### Required action
Please reproduce the full listing exactly, with nothing added.

### Exercise material
compound; system; theory; remark; result
hydroxylated monoclinic-phase HfO2 (-111), OH site density 2.3 per nm² terminal plus 2.3 per nm² bridging; reaction O-H* + Sn(NMe2)4 → O-Sn(NMe2)3* + HNMe2 (first ligand exchange), lateral cell area of 1.31 nm²; r2SCAN+rVV10; not checked against measurements; "adsorption energy before reaction, E(adsorbed) − E(separated) -2.39 eV; E(separated products) − E(separated reactants) -2.51 eV; energy of the separated products relative to the separated reactants, at the best site found -3.05 eV; reaction energy from separated reactants to adsorbed products, before desorption -3.17 eV; desorption energy of the gas-phase product 0.65 eV"
a-InZnO (In:Zn = 1:3); "Zn atom (bonded to 5 O; 3.64 Å from the defect) at an O vacancy holding one H (charge +1; as H on metal; the missing O was bonded to 1 In and 3 Zn; nearest metals Zn at 1.9 Å, Zn at 2.0 Å, In at 2.3 Å, Zn at 2.4 Å and Zn at 3.1 Å)"; HSE06 on r2SCAN geometries; "such values missed their lab check; a learned potential made the glass"; C_Q(⁶⁷Zn) 17.4 MHz
amorphous SiO2 with 4.1 OH per nm²; "reaction O-H* + MoCl5 → O-MoCl4* + HCl at a full inhibitor layer of trimethoxy(propyl)silane (bound by Si(nPr)(OMe)3 + H* → SiC5H13O2* + CH4O; 2.8 per nm²), 1.45 nm² cell"; HSE06-D3(BJ)//r2SCAN+rVV10; "not checked against measurements; one patch of a glass that a learned potential made; the slab has a lower form"; E(separated products) − E(separated reactants) 1.46 eV
clean surface of InGaZnO4 in the amorphous phase; "O atom (bonded to C; one of 5 alike) of intact adsorbed W(CO)6, surface coverage 0.86 nm⁻²"; r2SCAN+rVV10; "one small patch, and a learned potential made the glass; a bond of the surface opens"; "bonded O–C distance 1.15 Å; z coordinate relative to the highest non-hydrogen atom of the slab without adsorbate -1.0 Å"
gaseous CHCl=CHCl; name: (Z)-1,2-dichloroethylene; ωB97M-V//ωB97X-D3(BJ); the ion is twisted about the double bond; IE_ad 9.37 eV
amorphous Ga-Zn oxide (Ga:Zn = 1:5); "O atom (bonded to 1 Ga and 3 Zn; 2.75 Å from the defect) at interstitial H (charge -1; as H on metal; nearest metals Zn at 1.6 Å, Zn at 2.7 Å, Zn at 2.8 Å, Zn at 3.0 Å and Zn at 3.2 Å)"; HSE06 on r2SCAN geometries; "such values missed their lab check; a learned potential made the glass; usually not the lowest form at this charge; includes a lasting rearrangement of the glass"; ¹⁷O QCC (C_Q) 2.33 MHz
bare Ru(0001); pentakis(dimethylamido)tantalum adsorbed, 1.01 nm² cell; transition-state theory on r2SCAN+rVV10; -; "activation energy for molecular desorption from the Arrhenius equation at 250 °C 2.43 eV; log10 of the pre-exponential factor for molecular desorption in s⁻¹ at 250 °C 23.2; lg(k_des/s⁻¹), molecular desorption, T = 150 °C -5.7; lg(k_des/s⁻¹), molecular desorption, T = 250 °C -0.2; lg(k_des/s⁻¹), molecular desorption, T = 350 °C 3.5; lg(k_des/s⁻¹), molecular desorption, T = 450 °C 6.2"
Si2Cl6 on the 2×1 reconstructed Si(100) surface terminated by one F per dimer atom; undissociated, 0.85 molecules/nm²; rev-vdW-DF2//r2SCAN+rVV10; not checked against measurements; adsorption energy (negative if bound) -0.42 eV
W at the Σ13 symmetric tilt grain boundary of bcc Mo with boundary plane (510) and tilt axis [001]; replacing the least crowded molybdenum atom, one solute atom for every 0.76 nm²; DFT (r2SCAN); this method missed its lab check; impurity segregation energy with respect to the substitutional position in bulk Mo (negative = attractive) 0.09 eV
reaction Ti(cyclo[CCHCHCHCH])Cl3* → TiCl3* + cyclo[CCHCHCHCH]* on Si-terminated TiSi(210) (axes b < c < a); -; rev-vdW-DF2; -; "Ti–C distance in the transition state, breaking bond 3.80 Å; rigid-slab imaginary frequency at the first-order saddle point, given as a positive number 45 cm⁻¹; net adsorbate charge at the transition state from Bader analysis -1.70 e; zero-point energy correction to the forward activation energy 0.00 eV"
reaction Ru(Cp)* → Ru* + (Cp)* on Ru/Si-terminated CsCl-type RuSi(110); -; rev-vdW-DF2; this method puts whole depositions too far uphill; ΔE_rxn (species adsorbed separately) 1.60 eV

### Worked solution
compound; system; theory; remark; result
hydroxylated monoclinic-phase HfO2 (-111), OH site density 2.3 per nm² terminal plus 2.3 per nm² bridging; reaction O-H* + Sn(NMe2)4 → O-Sn(NMe2)3* + HNMe2 (first ligand exchange), lateral cell area of 1.31 nm²; r2SCAN+rVV10; not checked against measurements; "adsorption energy before reaction, E(adsorbed) − E(separated) -2.39 eV; E(separated products) − E(separated reactants) -2.51 eV; energy of the separated products relative to the separated reactants, at the best site found -3.05 eV; reaction energy from separated reactants to adsorbed products, before desorption -3.17 eV; desorption energy of the gas-phase product 0.65 eV"
a-InZnO (In:Zn = 1:3); "Zn atom (bonded to 5 O; 3.64 Å from the defect) at an O vacancy holding one H (charge +1; as H on metal; the missing O was bonded to 1 In and 3 Zn; nearest metals Zn at 1.9 Å, Zn at 2.0 Å, In at 2.3 Å, Zn at 2.4 Å and Zn at 3.1 Å)"; HSE06 on r2SCAN geometries; "such values missed their lab check; a learned potential made the glass"; C_Q(⁶⁷Zn) 17.4 MHz
amorphous SiO2 with 4.1 OH per nm²; "reaction O-H* + MoCl5 → O-MoCl4* + HCl at a full inhibitor layer of trimethoxy(propyl)silane (bound by Si(nPr)(OMe)3 + H* → SiC5H13O2* + CH4O; 2.8 per nm²), 1.45 nm² cell"; HSE06-D3(BJ)//r2SCAN+rVV10; "not checked against measurements; one patch of a glass that a learned potential made; the slab has a lower form"; E(separated products) − E(separated reactants) 1.46 eV
clean surface of InGaZnO4 in the amorphous phase; "O atom (bonded to C; one of 5 alike) of intact adsorbed W(CO)6, surface coverage 0.86 nm⁻²"; r2SCAN+rVV10; "one small patch, and a learned potential made the glass; a bond of the surface opens"; "bonded O–C distance 1.15 Å; z coordinate relative to the highest non-hydrogen atom of the slab without adsorbate -1.0 Å"
gaseous CHCl=CHCl; name: (Z)-1,2-dichloroethylene; ωB97M-V//ωB97X-D3(BJ); the ion is twisted about the double bond; IE_ad 9.37 eV
amorphous Ga-Zn oxide (Ga:Zn = 1:5); "O atom (bonded to 1 Ga and 3 Zn; 2.75 Å from the defect) at interstitial H (charge -1; as H on metal; nearest metals Zn at 1.6 Å, Zn at 2.7 Å, Zn at 2.8 Å, Zn at 3.0 Å and Zn at 3.2 Å)"; HSE06 on r2SCAN geometries; "such values missed their lab check; a learned potential made the glass; usually not the lowest form at this charge; includes a lasting rearrangement of the glass"; ¹⁷O QCC (C_Q) 2.33 MHz
bare Ru(0001); pentakis(dimethylamido)tantalum adsorbed, 1.01 nm² cell; transition-state theory on r2SCAN+rVV10; -; "activation energy for molecular desorption from the Arrhenius equation at 250 °C 2.43 eV; log10 of the pre-exponential factor for molecular desorption in s⁻¹ at 250 °C 23.2; lg(k_des/s⁻¹), molecular desorption, T = 150 °C -5.7; lg(k_des/s⁻¹), molecular desorption, T = 250 °C -0.2; lg(k_des/s⁻¹), molecular desorption, T = 350 °C 3.5; lg(k_des/s⁻¹), molecular desorption, T = 450 °C 6.2"
Si2Cl6 on the 2×1 reconstructed Si(100) surface terminated by one F per dimer atom; undissociated, 0.85 molecules/nm²; rev-vdW-DF2//r2SCAN+rVV10; not checked against measurements; adsorption energy (negative if bound) -0.42 eV
W at the Σ13 symmetric tilt grain boundary of bcc Mo with boundary plane (510) and tilt axis [001]; replacing the least crowded molybdenum atom, one solute atom for every 0.76 nm²; DFT (r2SCAN); this method missed its lab check; impurity segregation energy with respect to the substitutional position in bulk Mo (negative = attractive) 0.09 eV
reaction Ti(cyclo[CCHCHCHCH])Cl3* → TiCl3* + cyclo[CCHCHCHCH]* on Si-terminated TiSi(210) (axes b < c < a); -; rev-vdW-DF2; -; "Ti–C distance in the transition state, breaking bond 3.80 Å; rigid-slab imaginary frequency at the first-order saddle point, given as a positive number 45 cm⁻¹; net adsorbate charge at the transition state from Bader analysis -1.70 e; zero-point energy correction to the forward activation energy 0.00 eV"
reaction Ru(Cp)* → Ru* + (Cp)* on Ru/Si-terminated CsCl-type RuSi(110); -; rev-vdW-DF2; this method puts whole depositions too far uphill; ΔE_rxn (species adsorbed separately) 1.60 eV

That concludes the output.